* To do
Nothing but the lines from the start of the entries through the line containing "In 6.335 8.614 10.096" should appear in the answer, each given exactly.

Dataset entries
[Start of Attachment]

O 3.188 4.364 2.238
O 1.05 8.294 2.195
Ga 7.363 0.238 2.425
In 9.822 4.979 2.63
In 7.092 6.576 2.574
O 12.106 0.815 2.659
In 2.817 11.746 2.755
O 8.46 11.639 2.977
In 4.674 8.631 3.128
O 10.866 3.296 3.249
In 10.33 12.562 3.164
O 8.319 8.426 3.307
O 11.031 6.558 3.49
O 11.97 9.25 3.516
O 8.019 5.03 3.597
O 0.827 6.067 3.646
In 0.866 0.885 3.91
In 1.906 4.152 3.881
Ga 1.467 7.825 3.931
O 6.071 10.041 3.926
O 4.155 12.78 3.977
O 5.372 3.366 4.071
O 5.842 7.148 4.09
In 10.194 8.441 4.123
O 1.046 11.677 4.113
O 6.853 0.587 4.223
O 3.215 7.866 4.422
Zn 4.485 1.703 4.543
O 2.417 2.162 4.479
H 3.293 10.494 4.662
O 10.794 11.107 4.718
Ga 12.581 10.489 4.84
O 10.049 0.863 4.934
In 5.82 11.852 4.93
Zn 6.875 4.274 4.979
In 12.182 5.642 5.122
Zn 8.255 1.45 5.151
O 0.234 3.769 5.21
In 11.239 2.576 5.31
O 0.823 8.837 5.334
In 7.295 8.899 5.273
O 10.488 4.575 5.649
O 2.993 4.842 5.646
In 4.392 6.596 5.574
O 12.861 1.222 5.839
O 9.204 8.278 5.937
In 2.287 11.219 5.971
O 8.09 3.155 6.13
O 7.66 10.963 6.1
Zn 1.425 2.476 6.221
In 9.693 11.824 6.29
O 5.763 5.231 6.371
O 5.081 1.888 6.454
O 5.801 8.138 6.576
O 0.1 11.068 6.56
O 0.321 6.466 6.705
O 4.864 11.692 6.795
Ga 1.579 8.263 6.983
In 4.341 3.834 7.108
O 8.304 0.492 7.171
Ga 9.507 4.317 7.182
Zn 1.842 5.297 7.242
O 3.055 7.092 7.269
O 2.108 12.802 7.267
O 2.658 9.762 7.362
In 6.951 2.143 7.6
O 2.693 2.505 7.59
O 10.68 2.748 7.621
Zn 6.769 6.626 7.603
In 4.657 9.608 7.6
In 0.031 0.065 7.717
O 10.843 12.907 7.693
In 3.94 0.631 7.797
O 10.303 10.363 7.812
Zn 9.421 8.682 7.887
O 8.225 5.359 7.95
Zn 12.256 9.934 8.005
In 7.027 11.838 8.023
O 0.477 8.466 8.441
Ga 9.738 1.289 8.463
O 10.791 5.119 8.568
O 5.848 0.549 8.747
O 5.696 3.351 8.733
O 0.534 4.508 8.749
O 3.245 4.839 8.699
In 12.433 6.552 8.716
O 6.239 10.148 8.735
O 7.98 7.894 8.945
Ga 11.849 3.544 8.977
Ga 3.75 6.677 9.037
O 10.809 7.813 9.146
O 8.388 2.361 9.155
O 5.59 6.451 9.242
O 0.131 1.867 9.277
O 12.541 11.495 9.292
In 2.023 3.031 9.494
O 4.225 8.62 9.479
In 9.277 6.338 9.595
In 10.387 11.596 9.6
O 8.327 11.852 9.682
Zn 6.491 4.819 9.753
O 3.451 1.404 10.038
In 6.335 8.614 10.096
O 10.441 0.776 10.179
O 2.307 7.051 10.159
In 5.512 1.935 10.311
In 2.495 9.141 10.522
Zn 9.2 3.128 10.7
O 2.184 11.284 10.729
O 11.221 3.466 10.793
O 8.206 4.915 10.758
O 12.501 6.264 10.942
Ga 0.363 11.08 10.929
O 10.53 10.06 11.063
In 12.109 1.413 11.23
In 11.6 8.239 11.28
O 0.512 9.281 11.297
Zn 2.734 0.111 11.363
O 5.828 3.737 11.416
O 2.126 3.722 11.503
In 1.53 5.732 11.465
In 7.431 11.959 11.517
O 9.991 6.86 11.611
O 6.266 10.269 11.615
O 6.204 0.694 11.766
O 6.725 7.351 11.775
Zn 4.052 4.001 11.986
Zn 11.174 5.136 11.993
O 12.187 12.131 12.009
O 1.098 1.084 12.279
O 3.636 9.03 12.359
O 3.655 5.82 12.464
O 8.662 2.899 12.575
O 9.082 12.629 12.585
In 7.43 4.586 12.678
In 8.547 7.755 12.763
In 10.302 10.97 12.867
Al 4.948 5.168 19.086
Eu 1.262 4.985 19.314
O 6.049 4.148 20.097

A (10-11) slab (24 Al, 4 Eu and 10 Mn atoms, net moment 0.5 μB), relaxed in RPBE with the first 19 atoms held:
38
Lattice="6.9192 0 0 -0.8368 6.8684 0 0 0 28.1032" pbc="T T F"
Mn 4.82 1.859 6.555
Eu 2.3 4.09 7.497
Al 2.734 0.864 7.627
Al 5.556 4.05 7.627
Al 0.1 1.665 7.909
Al 4.442 6.568 7.909
Al 0.068 6.067 9.037
Mn 4.425 2.209 9.397
Al 0.044 3.419 9.896
Al 2.694 6.411 9.896
Mn 1.762 1.448 9.97
Mn 4.859 4.944 9.97
Mn 6.118 0.71 10.627
Al 2.75 3.692 10.739
Al 3.5 1.279 11.866
Al 5.237 3.239 11.866
Al 0.874 2.158 12.277
Eu 0.46 5.72 12.295
Al 4.046 5.74 12.277
Mn 5.693 1.085 13.31
Eu 3.111 3.372 14.4
Al 3.584 0.178 14.481
Al 6.34 3.289 14.481
Al 0.879 0.965 14.81
Al 5.231 5.879 14.81
Al 0.894 5.335 15.853
Mn 5.256 1.473 16.154
Mn 2.569 0.73 16.774
Al 0.831 2.693 16.798
Mn 5.667 4.229 16.772
Al 3.51 5.718 16.798
Mn -0.806 6.844 17.395
Al 3.56 2.975 17.573
Al 4.311 0.567 18.814
Al 6.042 2.522 18.815
Al 1.676 1.497 19.113
Al 4.804 5.026 19.113
Eu 1.298 4.979 19.182

A (10-11) slab (24 Al, 4 Eu and 10 Mn atoms, net moment 41.9 μB), relaxed in RPBE with the first 25 atoms held:
38
Lattice="6.9192 0 0 -0.8368 6.8684 0 0 0 28.1032" pbc="T T F"
Mn 4.808 1.87 6.564
Eu 2.29 4.1 7.505
Al 2.722 0.865 7.63
Al 5.553 4.062 7.63
Al 0.079 1.685 7.929
Al 4.419 6.586 7.929
Al 0.054 6.08 9.031
Mn 4.42 2.214 9.396
Al 0.043 3.45 9.929
Al 2.663 6.409 9.929
Mn 1.75 1.46 9.954
Mn 4.844 4.955 9.954
Mn 6.118 0.71 10.627
Al 2.75 3.692 10.739
Al 3.5 1.279 11.866
Al 5.237 3.239 11.866
Al 0.874 2.158 12.277
Eu 0.46 5.72 12.295
Al 4.046 5.74 12.277
Mn 5.681 1.096 13.308
Eu 3.121 3.363 14.41
Al 3.587 0.18 14.479
Al 6.338 3.286 14.479
Al 0.88 0.959 14.807
Al 5.237 5.879 14.807
Al 0.901 5.329 15.855
Mn 5.265 1.465 16.156
Mn 2.574 0.732 16.771
Al 0.833 2.689 16.799
Mn 5.667 4.224 16.771
Al 3.514 5.716 16.799
Mn -0.797 6.833 17.392
Al 3.568 2.968 17.58
Al 4.316 0.561 18.826
Al 6.048 2.516 18.826
Al 1.663 1.48 19.114
Al 4.814 5.038 19.114
Eu 1.29 4.985 19.181

A (10-11) slab with O added as an adsorbate (24 Al, 4 Eu, 10 Mn and 1 O atoms, net moment 36.2 μB), relaxed in RPBE with the first 30 atoms held:
39
Lattice="6.9192 0 0 -0.8368 6.8684 0 0 0 28.1032" pbc="T T F"
Eu 1.29 4.985 6.431
Al 1.667 1.48 6.494
Al 4.815 5.035 6.494
Al 4.32 0.557 6.785
Al 6.052 2.513 6.785
Al 3.578 2.959 8.032
Mn -0.802 6.838 8.207
Mn 2.576 0.733 8.836
Al 0.838 2.696 8.809
Mn 5.666 4.222 8.836
Al 3.508 5.71 8.809
Mn 5.283 1.449 9.476
Al 0.874 5.354 9.765
Al 0.88 0.959 10.796
Al 5.237 5.879 10.796
Al 3.587 0.18 11.124
Al 6.338 3.286 11.124
Eu 3.121 3.363 11.193
Mn 5.681 1.096 12.295
Al 0.874 2.158 13.326
Eu 0.46 5.72 13.308
Al 4.046 5.74 13.326
Al 3.5 1.279 13.738
Al 5.237 3.239 13.738
Al 2.75 3.692 14.864
Mn 6.118 0.71 14.976
Mn 1.75 1.46 15.649
Mn 4.844 4.955 15.649
Al 0.043 3.45 15.675
Al 2.663 6.409 15.675
Mn 4.4 2.231 16.316
Al 0.012 6.117 16.477
Al 0.042 1.746 17.632
Al 4.355 6.615 17.632
Al 2.524 0.637 18.101
Eu 2.321 4.072 18.139
Al 5.755 4.286 18.101
O 0.543 5.646 18.227
Mn 4.675 1.988 18.773

A (10-11) slab with CO added as an adsorbate (24 Al, 1 C, 4 Eu, 10 Mn and 1 O atoms, net moment 35.9 μB), relaxed in RPBE with the first 30 atoms held:
40
Lattice="6.9192 0 0 -0.8368 6.8684 0 0 0 28.1032" pbc="T T F"
Eu 1.29 4.985 6.431
Al 1.667 1.48 6.494
Al 4.815 5.035 6.494
Al 4.32 0.557 6.785
Al 6.052 2.513 6.785
Al 3.578 2.959 8.032
Mn -0.802 6.838 8.207
Mn 2.576 0.733 8.836
Al 0.838 2.696 8.809
Mn 5.666 4.222 8.836
Al 3.508 5.71 8.809
Mn 5.283 1.449 9.476
Al 0.874 5.354 9.765
Al 0.88 0.959 10.796
Al 5.237 5.879 10.796
Al 3.587 0.18 11.124
Al 6.338 3.286 11.124
Eu 3.121 3.363 11.193
Mn 5.681 1.096 12.295
Al 0.874 2.158 13.326
Eu 0.46 5.72 13.308
Al 4.046 5.74 13.326
Al 3.5 1.279 13.738
Al 5.237 3.239 13.738
Al 2.75 3.692 14.864
Mn 6.118 0.71 14.976
Mn 1.75 1.46 15.649
Mn 4.844 4.955 15.649
Al 0.043 3.45 15.675
Al 2.663 6.409 15.675
Mn 4.411 2.221 16.249
Al 0.074 6.062 16.576
Al 0.079 1.687 17.679
Al 4.417 6.586 17.679
Al 2.717 0.836 17.943
Al 5.581 4.07 17.943
Eu 2.299 4.092 18.176
Mn 4.739 1.931 18.832
C 3.755 2.802 20.054
O 2.983 3.486 20.677

A (10-11) slab (24 Al, 4 Eu and 10 Mn atoms, net moment 27.9 μB), relaxed in RPBE with the first 30 atoms held:
38
Lattice="6.9192 0 0 -0.8368 6.8684 0 0 0 28.1032" pbc="T T F"
Eu 1.29 4.985 6.431
Al 1.667 1.48 6.494
Al 4.815 5.035 6.494
Al 4.32 0.557 6.785
Al 6.052 2.513 6.785
Al 3.578 2.959 8.032
Mn -0.802 6.838 8.207
Mn 2.576 0.733 8.836
Al 0.838 2.696 8.809
Mn 5.666 4.222 8.836
Al 3.508 5.71 8.809
Mn 5.283 1.449 9.476
Al 0.874 5.354 9.765
Al 0.88 0.959 10.796
Al 5.237 5.879 10.796
Al 3.587 0.18 11.124
Al 6.338 3.286 11.124
Eu 3.121 3.363 11.193
Mn 5.681 1.096 12.295
Al 0.874 2.158 13.326
Eu 0.46 5.72 13.308
Al 4.046 5.74 13.326
Al 3.5 1.279 13.738
Al 5.237 3.239 13.738
Al 2.75 3.692 14.864
Mn 6.118 0.71 14.976
Mn 1.75 1.46 15.649
Mn 4.844 4.955 15.649
Al 0.043 3.45 15.675
Al 2.663 6.409 15.675
Mn 4.422 2.211 16.219
Al 0.065 6.069 16.574
Al 0.081 1.682 17.675
Al 4.423 6.585 17.675
Al 2.712 0.823 17.981
Al 5.593 4.077 17.981
Eu 2.334 4.061 18.09
Mn 4.789 1.887 19.019

A (10-11) slab (24 Al, 4 Eu and 10 Mn atoms, net moment 46.1 μB), relaxed in r2SCAN with the first 19 atoms held:
38
Lattice="6.8944 0 0 -0.8597 6.8406 0 0 0 28.0579" pbc="T T F"
Eu 1.24 4.989 6.425
Al 1.643 1.551 6.468
Al 4.7 5.016 6.468
Al 4.283 0.57 6.794
Al 6.003 2.52 6.794
Al 3.51 2.986 7.972
Mn -0.839 6.823 8.115
Mn 2.53 0.736 8.809
Al 0.808 2.7 8.803
Mn 5.62 4.239 8.809
Al 3.456 5.702 8.803
Mn 5.202 1.493 9.469
Al 0.857 5.326 9.795
Al 0.842 0.983 10.792
Al 5.164 5.882 10.792
Al 3.54 0.175 11.119
Al 6.302 3.306 11.119
Eu 3.065 3.378 11.183
Mn 5.624 1.121 12.28
Al 0.831 2.232 13.291
Eu 0.413 5.718 13.284
Al 3.924 5.737 13.291
Al 3.427 1.311 13.711
Al 5.162 3.277 13.711
Al 2.643 3.751 14.81
Mn 6.076 0.722 14.982
Mn 1.692 1.487 15.607
Mn 4.77 4.977 15.607
Al -0.038 3.454 15.685
Al 2.603 6.447 15.685
Mn 4.313 2.278 16.193
Al 0.012 6.071 16.61
Al 0.03 1.707 17.668
Al 4.345 6.598 17.668
Al 2.654 0.876 17.954
Al 5.496 4.098 17.954
Eu 2.23 4.115 18.055
Mn 4.714 1.924 19.067

A (10-11) slab with F added as an adsorbate (24 Al, 4 Eu, 1 F and 10 Mn atoms, net moment 45.5 μB), relaxed in r2SCAN with the first 19 atoms held:
39
Lattice="6.8944 0 0 -0.8597 6.8406 0 0 0 28.0579" pbc="T T F"
Mn 4.719 1.919 6.504
Eu 2.235 4.11 7.509
Al 2.657 0.869 7.611
Al 5.504 4.096 7.611
Al 0.034 1.705 7.901
Al 4.347 6.595 7.901
Al 0.011 6.072 8.958
Mn 4.327 2.265 9.36
Al -0.024 3.454 9.879
Al 2.605 6.433 9.879
Mn 1.696 1.478 9.958
Mn 4.779 4.974 9.958
Mn 6.064 0.732 10.622
Al 2.68 3.718 10.753
Al 3.437 1.309 11.843
Al 5.164 3.267 11.843
Al 0.833 2.225 12.265
Eu 0.41 5.721 12.28
Al 3.931 5.737 12.265
Mn 5.629 1.112 13.293
Al 6.323 3.305 14.441
Eu 3.058 3.372 14.379
Al 3.533 0.169 14.46
Al 0.853 0.983 14.778
Al 5.161 5.871 14.756
Al 0.857 5.33 15.756
Mn 5.223 1.499 16.073
Mn 5.623 4.231 16.744
Al 3.441 5.657 16.726
Mn 2.528 0.726 16.806
Al 0.822 2.719 16.755
Mn -0.854 6.795 17.347
Al 3.526 2.967 17.636
Al 4.443 0.58 18.611
Al 6.058 2.6 18.8
Al 1.611 1.51 19.105
Al 4.692 5.018 19.087
Eu 1.252 5.089 19.242
F 1.759 0.372 20.438

A (10-11) slab with F added as an adsorbate (24 Al, 4 Eu, 1 F and 10 Mn atoms, net moment 46.5 μB), relaxed in r2SCAN with the first 19 atoms held:
39
Lattice="6.8944 0 0 -0.8597 6.8406 0 0 0 28.0579" pbc="T T F"
Mn 4.719 1.919 6.504
Eu 2.235 4.11 7.509
Al 2.657 0.869 7.611
Al 5.504 4.096 7.611
Al 0.034 1.705 7.901
Al 4.347 6.595 7.901
Al 0.011 6.072 8.958
Mn 4.327 2.265 9.36
Al -0.024 3.454 9.879
Al 2.605 6.433 9.879
Mn 1.696 1.478 9.958
Mn 4.779 4.974 9.958
Mn 6.064 0.732 10.622
Al 2.68 3.718 10.753
Al 3.437 1.309 11.843
Al 5.164 3.267 11.843
Al 0.833 2.225 12.265
Eu 0.41 5.721 12.28
Al 3.931 5.737 12.265
Mn 5.634 1.111 13.293
Eu 3.059 3.393 14.328
Al 3.541 0.156 14.438
Al 6.326 3.319 14.444
Al 0.846 0.99 14.771
Al 5.167 5.885 14.799
Al 0.847 5.336 15.791
Mn 5.226 1.494 16.048
Mn 2.542 0.733 16.727
Al 0.832 2.712 16.75
Mn 5.629 4.241 16.801
Al 3.465 5.705 16.776
Al 3.522 2.98 17.452
Mn 0.023 0.002 17.557
Al 4.323 0.707 18.624
Al 6.1 2.542 18.798
Al 1.713 1.58 19.074
Al 4.84 5.025 19.149
Eu 1.402 4.98 19.253
F 3.611 4.822 20.383

A (10-11) slab (24 Al, 4 Eu and 10 Mn atoms, net moment 46.2 μB), relaxed in r2SCAN with the first 19 atoms held:
38
Lattice="6.8944 0 0 -0.8597 6.8406 0 0 0 28.0579" pbc="T T F"
Mn 4.719 1.919 6.504
Eu 2.235 4.11 7.509
Al 2.657 0.869 7.611
Al 5.504 4.096 7.611
Al 0.034 1.705 7.901
Al 4.347 6.595 7.901
Al 0.011 6.072 8.958
Mn 4.327 2.265 9.36
Al -0.024 3.454 9.879
Al 2.605 6.433 9.879
Mn 1.696 1.478 9.958
Mn 4.779 4.974 9.958
Mn 6.064 0.732 10.622
Al 2.68 3.718 10.753
Al 3.437 1.309 11.843
Al 5.164 3.267 11.843
Al 0.833 2.225 12.265
Eu 0.41 5.721 12.28
Al 3.931 5.737 12.265
Mn 5.632 1.113 13.288
Al 3.541 0.159 14.446
Al 6.318 3.307 14.446
Eu 3.056 3.385 14.36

[End of Attachment]

* Result
O 3.188 4.364 2.238
O 1.05 8.294 2.195
Ga 7.363 0.238 2.425
In 9.822 4.979 2.63
In 7.092 6.576 2.574
O 12.106 0.815 2.659
In 2.817 11.746 2.755
O 8.46 11.639 2.977
In 4.674 8.631 3.128
O 10.866 3.296 3.249
In 10.33 12.562 3.164
O 8.319 8.426 3.307
O 11.031 6.558 3.49
O 11.97 9.25 3.516
O 8.019 5.03 3.597
O 0.827 6.067 3.646
In 0.866 0.885 3.91
In 1.906 4.152 3.881
Ga 1.467 7.825 3.931
O 6.071 10.041 3.926
O 4.155 12.78 3.977
O 5.372 3.366 4.071
O 5.842 7.148 4.09
In 10.194 8.441 4.123
O 1.046 11.677 4.113
O 6.853 0.587 4.223
O 3.215 7.866 4.422
Zn 4.485 1.703 4.543
O 2.417 2.162 4.479
H 3.293 10.494 4.662
O 10.794 11.107 4.718
Ga 12.581 10.489 4.84
O 10.049 0.863 4.934
In 5.82 11.852 4.93
Zn 6.875 4.274 4.979
In 12.182 5.642 5.122
Zn 8.255 1.45 5.151
O 0.234 3.769 5.21
In 11.239 2.576 5.31
O 0.823 8.837 5.334
In 7.295 8.899 5.273
O 10.488 4.575 5.649
O 2.993 4.842 5.646
In 4.392 6.596 5.574
O 12.861 1.222 5.839
O 9.204 8.278 5.937
In 2.287 11.219 5.971
O 8.09 3.155 6.13
O 7.66 10.963 6.1
Zn 1.425 2.476 6.221
In 9.693 11.824 6.29
O 5.763 5.231 6.371
O 5.081 1.888 6.454
O 5.801 8.138 6.576
O 0.1 11.068 6.56
O 0.321 6.466 6.705
O 4.864 11.692 6.795
Ga 1.579 8.263 6.983
In 4.341 3.834 7.108
O 8.304 0.492 7.171
Ga 9.507 4.317 7.182
Zn 1.842 5.297 7.242
O 3.055 7.092 7.269
O 2.108 12.802 7.267
O 2.658 9.762 7.362
In 6.951 2.143 7.6
O 2.693 2.505 7.59
O 10.68 2.748 7.621
Zn 6.769 6.626 7.603
In 4.657 9.608 7.6
In 0.031 0.065 7.717
O 10.843 12.907 7.693
In 3.94 0.631 7.797
O 10.303 10.363 7.812
Zn 9.421 8.682 7.887
O 8.225 5.359 7.95
Zn 12.256 9.934 8.005
In 7.027 11.838 8.023
O 0.477 8.466 8.441
Ga 9.738 1.289 8.463
O 10.791 5.119 8.568
O 5.848 0.549 8.747
O 5.696 3.351 8.733
O 0.534 4.508 8.749
O 3.245 4.839 8.699
In 12.433 6.552 8.716
O 6.239 10.148 8.735
O 7.98 7.894 8.945
Ga 11.849 3.544 8.977
Ga 3.75 6.677 9.037
O 10.809 7.813 9.146
O 8.388 2.361 9.155
O 5.59 6.451 9.242
O 0.131 1.867 9.277
O 12.541 11.495 9.292
In 2.023 3.031 9.494
O 4.225 8.62 9.479
In 9.277 6.338 9.595
In 10.387 11.596 9.6
O 8.327 11.852 9.682
Zn 6.491 4.819 9.753
O 3.451 1.404 10.038
In 6.335 8.614 10.096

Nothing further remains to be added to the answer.